# Assignment
The output should consist solely of the line containing "C 6.947 6.501 20.42" and all lines after it through the final line of the entries below, reproduced exactly.

··· Provided data

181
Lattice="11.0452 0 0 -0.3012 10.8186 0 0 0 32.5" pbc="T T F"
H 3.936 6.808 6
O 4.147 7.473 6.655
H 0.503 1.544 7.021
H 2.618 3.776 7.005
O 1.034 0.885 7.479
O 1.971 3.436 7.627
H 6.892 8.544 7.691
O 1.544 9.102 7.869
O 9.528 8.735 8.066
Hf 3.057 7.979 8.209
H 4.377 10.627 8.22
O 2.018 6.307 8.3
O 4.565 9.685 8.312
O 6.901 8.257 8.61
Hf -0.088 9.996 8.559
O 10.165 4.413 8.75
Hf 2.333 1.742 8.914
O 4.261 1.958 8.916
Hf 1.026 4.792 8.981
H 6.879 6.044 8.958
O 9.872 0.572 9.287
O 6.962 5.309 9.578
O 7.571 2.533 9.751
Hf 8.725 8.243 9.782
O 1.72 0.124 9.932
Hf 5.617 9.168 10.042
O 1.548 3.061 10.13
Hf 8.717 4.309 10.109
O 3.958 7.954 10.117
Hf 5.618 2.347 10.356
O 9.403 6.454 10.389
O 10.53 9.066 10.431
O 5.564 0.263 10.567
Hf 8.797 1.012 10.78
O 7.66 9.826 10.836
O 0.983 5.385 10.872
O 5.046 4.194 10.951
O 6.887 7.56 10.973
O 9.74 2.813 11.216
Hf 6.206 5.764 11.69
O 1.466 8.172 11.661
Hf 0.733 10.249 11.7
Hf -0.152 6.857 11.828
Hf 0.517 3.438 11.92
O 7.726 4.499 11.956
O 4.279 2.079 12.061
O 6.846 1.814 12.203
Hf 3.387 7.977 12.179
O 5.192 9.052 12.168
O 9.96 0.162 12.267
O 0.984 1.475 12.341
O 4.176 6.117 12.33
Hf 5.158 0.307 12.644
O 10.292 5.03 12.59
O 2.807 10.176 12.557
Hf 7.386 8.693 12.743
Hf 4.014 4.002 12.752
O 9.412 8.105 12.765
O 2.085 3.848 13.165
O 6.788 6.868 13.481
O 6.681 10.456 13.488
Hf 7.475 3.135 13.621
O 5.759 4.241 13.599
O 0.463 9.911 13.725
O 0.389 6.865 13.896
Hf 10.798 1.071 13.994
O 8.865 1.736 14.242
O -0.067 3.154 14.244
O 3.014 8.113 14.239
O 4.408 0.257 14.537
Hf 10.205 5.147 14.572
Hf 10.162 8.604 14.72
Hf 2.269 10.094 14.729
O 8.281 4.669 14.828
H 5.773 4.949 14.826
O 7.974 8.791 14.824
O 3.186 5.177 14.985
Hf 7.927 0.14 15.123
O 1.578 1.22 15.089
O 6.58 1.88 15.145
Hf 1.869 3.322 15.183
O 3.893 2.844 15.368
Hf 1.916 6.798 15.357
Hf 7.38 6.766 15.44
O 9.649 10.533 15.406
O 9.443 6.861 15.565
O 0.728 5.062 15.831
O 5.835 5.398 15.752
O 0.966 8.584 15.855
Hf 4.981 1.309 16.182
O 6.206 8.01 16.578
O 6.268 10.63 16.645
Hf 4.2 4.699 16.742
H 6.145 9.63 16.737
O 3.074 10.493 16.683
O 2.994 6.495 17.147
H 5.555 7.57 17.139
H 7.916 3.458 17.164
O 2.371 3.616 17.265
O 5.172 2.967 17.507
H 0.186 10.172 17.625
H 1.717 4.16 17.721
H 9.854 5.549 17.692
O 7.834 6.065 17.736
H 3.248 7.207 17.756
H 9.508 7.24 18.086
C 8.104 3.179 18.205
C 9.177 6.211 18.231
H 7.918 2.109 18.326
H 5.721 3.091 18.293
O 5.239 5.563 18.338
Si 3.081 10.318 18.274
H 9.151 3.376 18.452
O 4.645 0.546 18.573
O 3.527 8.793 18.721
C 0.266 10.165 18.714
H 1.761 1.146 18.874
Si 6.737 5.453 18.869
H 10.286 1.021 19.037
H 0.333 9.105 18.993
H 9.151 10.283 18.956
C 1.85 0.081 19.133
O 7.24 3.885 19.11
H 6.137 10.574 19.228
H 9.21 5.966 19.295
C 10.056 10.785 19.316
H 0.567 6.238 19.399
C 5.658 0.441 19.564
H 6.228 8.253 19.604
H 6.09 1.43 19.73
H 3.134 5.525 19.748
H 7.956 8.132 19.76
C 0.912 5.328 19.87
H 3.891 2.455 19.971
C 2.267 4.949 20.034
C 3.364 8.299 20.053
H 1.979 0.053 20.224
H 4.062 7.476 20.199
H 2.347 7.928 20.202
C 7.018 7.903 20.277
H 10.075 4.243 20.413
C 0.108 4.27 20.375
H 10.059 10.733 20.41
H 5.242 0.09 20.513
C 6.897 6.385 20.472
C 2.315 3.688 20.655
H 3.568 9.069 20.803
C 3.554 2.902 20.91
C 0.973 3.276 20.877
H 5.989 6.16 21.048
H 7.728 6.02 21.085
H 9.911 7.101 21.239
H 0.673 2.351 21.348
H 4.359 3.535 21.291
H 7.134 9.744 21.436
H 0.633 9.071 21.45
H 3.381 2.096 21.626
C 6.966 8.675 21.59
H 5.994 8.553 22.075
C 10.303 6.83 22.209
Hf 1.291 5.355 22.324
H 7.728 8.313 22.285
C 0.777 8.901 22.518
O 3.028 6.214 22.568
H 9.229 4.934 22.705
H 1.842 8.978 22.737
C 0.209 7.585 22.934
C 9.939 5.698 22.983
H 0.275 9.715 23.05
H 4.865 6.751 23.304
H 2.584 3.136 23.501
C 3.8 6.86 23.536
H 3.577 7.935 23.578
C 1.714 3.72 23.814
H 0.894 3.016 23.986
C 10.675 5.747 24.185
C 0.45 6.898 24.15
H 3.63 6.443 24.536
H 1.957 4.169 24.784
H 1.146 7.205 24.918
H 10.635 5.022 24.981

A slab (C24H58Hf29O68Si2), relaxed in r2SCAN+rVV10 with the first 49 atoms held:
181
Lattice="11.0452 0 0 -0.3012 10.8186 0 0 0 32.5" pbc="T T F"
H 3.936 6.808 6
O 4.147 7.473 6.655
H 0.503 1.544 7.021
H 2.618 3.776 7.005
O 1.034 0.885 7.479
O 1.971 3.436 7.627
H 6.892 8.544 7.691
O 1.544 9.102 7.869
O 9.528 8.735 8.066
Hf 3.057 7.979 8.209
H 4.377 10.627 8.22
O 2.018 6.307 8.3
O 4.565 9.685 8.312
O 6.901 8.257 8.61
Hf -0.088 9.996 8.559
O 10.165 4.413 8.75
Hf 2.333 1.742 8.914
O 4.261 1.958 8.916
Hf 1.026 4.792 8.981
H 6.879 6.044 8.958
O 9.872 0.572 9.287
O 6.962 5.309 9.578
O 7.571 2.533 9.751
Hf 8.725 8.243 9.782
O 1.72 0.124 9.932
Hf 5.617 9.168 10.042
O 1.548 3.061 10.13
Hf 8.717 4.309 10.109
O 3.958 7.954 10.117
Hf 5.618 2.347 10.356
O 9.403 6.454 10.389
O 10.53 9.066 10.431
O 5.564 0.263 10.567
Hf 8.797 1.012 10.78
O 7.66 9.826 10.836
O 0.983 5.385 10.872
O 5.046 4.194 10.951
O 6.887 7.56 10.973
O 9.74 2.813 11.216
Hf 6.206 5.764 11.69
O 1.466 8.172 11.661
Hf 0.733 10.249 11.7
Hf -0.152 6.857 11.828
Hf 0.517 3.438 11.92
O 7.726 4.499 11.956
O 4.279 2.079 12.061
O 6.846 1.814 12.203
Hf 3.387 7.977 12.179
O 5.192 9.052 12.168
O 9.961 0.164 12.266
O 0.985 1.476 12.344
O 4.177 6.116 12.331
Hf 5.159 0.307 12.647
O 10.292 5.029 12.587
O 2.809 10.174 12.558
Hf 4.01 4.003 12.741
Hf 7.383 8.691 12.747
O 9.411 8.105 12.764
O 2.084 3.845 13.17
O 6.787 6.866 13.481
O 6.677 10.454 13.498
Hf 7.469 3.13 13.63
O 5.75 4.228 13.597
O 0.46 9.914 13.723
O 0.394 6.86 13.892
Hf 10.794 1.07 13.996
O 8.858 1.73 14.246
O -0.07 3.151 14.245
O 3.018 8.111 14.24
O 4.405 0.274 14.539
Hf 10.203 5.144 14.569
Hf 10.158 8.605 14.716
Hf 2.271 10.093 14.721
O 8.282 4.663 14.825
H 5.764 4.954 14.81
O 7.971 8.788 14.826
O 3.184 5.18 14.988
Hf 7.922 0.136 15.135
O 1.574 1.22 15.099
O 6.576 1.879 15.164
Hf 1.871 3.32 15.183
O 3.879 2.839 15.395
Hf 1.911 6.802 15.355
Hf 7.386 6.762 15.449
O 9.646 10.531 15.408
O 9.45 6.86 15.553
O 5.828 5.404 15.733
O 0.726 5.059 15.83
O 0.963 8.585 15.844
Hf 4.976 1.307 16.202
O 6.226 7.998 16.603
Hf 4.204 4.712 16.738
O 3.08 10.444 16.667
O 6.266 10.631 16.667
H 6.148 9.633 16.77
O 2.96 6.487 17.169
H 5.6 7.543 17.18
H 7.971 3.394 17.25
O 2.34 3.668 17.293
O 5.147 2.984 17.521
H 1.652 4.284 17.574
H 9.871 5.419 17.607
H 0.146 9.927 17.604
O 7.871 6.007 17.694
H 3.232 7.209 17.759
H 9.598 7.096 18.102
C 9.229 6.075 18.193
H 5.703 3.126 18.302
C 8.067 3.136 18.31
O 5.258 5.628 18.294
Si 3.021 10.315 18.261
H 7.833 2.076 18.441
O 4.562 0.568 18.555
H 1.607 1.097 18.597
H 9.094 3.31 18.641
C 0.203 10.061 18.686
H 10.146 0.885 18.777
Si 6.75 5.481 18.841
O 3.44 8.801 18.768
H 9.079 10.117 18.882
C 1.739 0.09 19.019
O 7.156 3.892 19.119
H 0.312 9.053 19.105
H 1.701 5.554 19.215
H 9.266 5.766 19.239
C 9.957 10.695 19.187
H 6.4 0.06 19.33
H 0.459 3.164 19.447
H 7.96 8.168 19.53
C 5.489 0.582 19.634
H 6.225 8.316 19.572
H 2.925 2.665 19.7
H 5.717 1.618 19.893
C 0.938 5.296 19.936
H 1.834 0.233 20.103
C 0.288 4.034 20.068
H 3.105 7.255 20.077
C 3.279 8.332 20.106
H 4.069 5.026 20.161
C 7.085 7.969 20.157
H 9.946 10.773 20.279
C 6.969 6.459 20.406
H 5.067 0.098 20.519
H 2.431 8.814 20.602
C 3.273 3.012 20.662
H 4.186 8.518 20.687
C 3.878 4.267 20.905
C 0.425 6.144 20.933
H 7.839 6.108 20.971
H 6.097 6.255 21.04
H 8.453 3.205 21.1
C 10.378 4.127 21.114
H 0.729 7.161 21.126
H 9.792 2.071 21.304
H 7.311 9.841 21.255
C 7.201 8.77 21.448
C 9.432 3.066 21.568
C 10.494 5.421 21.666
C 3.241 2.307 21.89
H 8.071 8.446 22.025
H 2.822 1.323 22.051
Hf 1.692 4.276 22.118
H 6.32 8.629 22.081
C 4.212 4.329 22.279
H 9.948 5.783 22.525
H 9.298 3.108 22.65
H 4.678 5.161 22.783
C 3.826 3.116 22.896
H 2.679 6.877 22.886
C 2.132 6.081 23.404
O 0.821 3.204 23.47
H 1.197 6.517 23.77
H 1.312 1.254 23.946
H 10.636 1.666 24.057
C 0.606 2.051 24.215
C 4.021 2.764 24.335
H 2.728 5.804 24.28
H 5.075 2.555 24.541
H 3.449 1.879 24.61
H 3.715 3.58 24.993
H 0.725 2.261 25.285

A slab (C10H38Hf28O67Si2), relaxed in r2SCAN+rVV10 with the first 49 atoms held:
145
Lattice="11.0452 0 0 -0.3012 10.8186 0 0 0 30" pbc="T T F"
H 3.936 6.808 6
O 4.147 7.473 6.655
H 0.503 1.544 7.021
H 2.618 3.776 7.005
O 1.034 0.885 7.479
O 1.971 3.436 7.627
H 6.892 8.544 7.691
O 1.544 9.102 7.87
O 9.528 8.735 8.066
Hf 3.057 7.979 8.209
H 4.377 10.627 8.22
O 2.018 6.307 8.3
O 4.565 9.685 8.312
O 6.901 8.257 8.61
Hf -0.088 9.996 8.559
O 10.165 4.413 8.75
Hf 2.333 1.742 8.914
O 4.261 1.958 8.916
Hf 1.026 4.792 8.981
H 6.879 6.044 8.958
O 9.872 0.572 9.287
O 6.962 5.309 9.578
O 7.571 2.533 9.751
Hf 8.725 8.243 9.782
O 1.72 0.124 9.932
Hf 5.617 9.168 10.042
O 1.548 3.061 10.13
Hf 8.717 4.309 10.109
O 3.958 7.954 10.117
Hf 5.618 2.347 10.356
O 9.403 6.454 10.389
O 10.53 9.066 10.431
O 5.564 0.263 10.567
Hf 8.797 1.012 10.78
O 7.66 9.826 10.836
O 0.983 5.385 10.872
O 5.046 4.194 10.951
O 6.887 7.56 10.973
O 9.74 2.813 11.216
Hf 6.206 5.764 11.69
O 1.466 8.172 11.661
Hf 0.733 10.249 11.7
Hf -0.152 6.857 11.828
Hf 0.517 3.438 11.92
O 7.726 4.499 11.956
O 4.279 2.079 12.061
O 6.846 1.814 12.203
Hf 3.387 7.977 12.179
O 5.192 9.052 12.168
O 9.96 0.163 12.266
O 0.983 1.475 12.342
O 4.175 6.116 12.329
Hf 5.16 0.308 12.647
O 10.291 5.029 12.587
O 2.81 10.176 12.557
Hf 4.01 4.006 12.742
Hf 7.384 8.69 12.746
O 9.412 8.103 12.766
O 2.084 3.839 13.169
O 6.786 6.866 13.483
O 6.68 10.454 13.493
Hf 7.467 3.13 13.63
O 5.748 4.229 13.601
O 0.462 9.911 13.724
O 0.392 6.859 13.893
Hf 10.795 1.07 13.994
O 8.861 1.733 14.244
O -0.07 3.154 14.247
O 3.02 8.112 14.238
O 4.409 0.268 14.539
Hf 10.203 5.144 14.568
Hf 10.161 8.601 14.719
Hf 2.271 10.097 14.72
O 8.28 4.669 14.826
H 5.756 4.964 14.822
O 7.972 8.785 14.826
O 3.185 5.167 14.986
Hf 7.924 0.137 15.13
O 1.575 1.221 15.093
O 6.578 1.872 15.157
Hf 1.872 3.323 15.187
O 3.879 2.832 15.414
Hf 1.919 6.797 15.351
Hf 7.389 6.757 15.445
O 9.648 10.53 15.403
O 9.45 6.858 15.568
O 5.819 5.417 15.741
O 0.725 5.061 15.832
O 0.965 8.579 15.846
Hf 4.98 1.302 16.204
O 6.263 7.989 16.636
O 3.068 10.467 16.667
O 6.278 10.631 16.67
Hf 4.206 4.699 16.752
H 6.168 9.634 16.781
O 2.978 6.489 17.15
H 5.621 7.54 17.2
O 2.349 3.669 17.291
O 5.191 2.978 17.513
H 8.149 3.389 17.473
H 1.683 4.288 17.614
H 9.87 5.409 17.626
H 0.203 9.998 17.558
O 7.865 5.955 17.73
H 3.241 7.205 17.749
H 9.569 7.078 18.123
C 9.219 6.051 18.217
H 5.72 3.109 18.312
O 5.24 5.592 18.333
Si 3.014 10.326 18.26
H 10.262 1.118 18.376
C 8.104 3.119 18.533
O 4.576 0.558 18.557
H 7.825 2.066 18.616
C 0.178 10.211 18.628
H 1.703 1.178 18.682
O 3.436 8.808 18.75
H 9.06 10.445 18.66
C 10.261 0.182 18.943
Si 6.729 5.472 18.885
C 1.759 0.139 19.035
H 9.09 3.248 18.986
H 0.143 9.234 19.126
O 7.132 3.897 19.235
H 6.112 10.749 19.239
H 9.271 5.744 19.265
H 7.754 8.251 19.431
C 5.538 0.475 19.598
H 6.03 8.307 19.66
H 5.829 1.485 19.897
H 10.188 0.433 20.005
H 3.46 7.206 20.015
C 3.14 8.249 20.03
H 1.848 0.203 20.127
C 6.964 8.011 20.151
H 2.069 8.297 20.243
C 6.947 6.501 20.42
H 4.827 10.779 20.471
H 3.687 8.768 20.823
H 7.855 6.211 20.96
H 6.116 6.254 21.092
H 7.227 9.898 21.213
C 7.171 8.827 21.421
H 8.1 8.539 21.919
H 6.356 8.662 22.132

······

# Finished exercise
C 6.947 6.501 20.42
H 4.827 10.779 20.471
H 3.687 8.768 20.823
H 7.855 6.211 20.96
H 6.116 6.254 21.092
H 7.227 9.898 21.213
C 7.171 8.827 21.421
H 8.1 8.539 21.919
H 6.356 8.662 22.132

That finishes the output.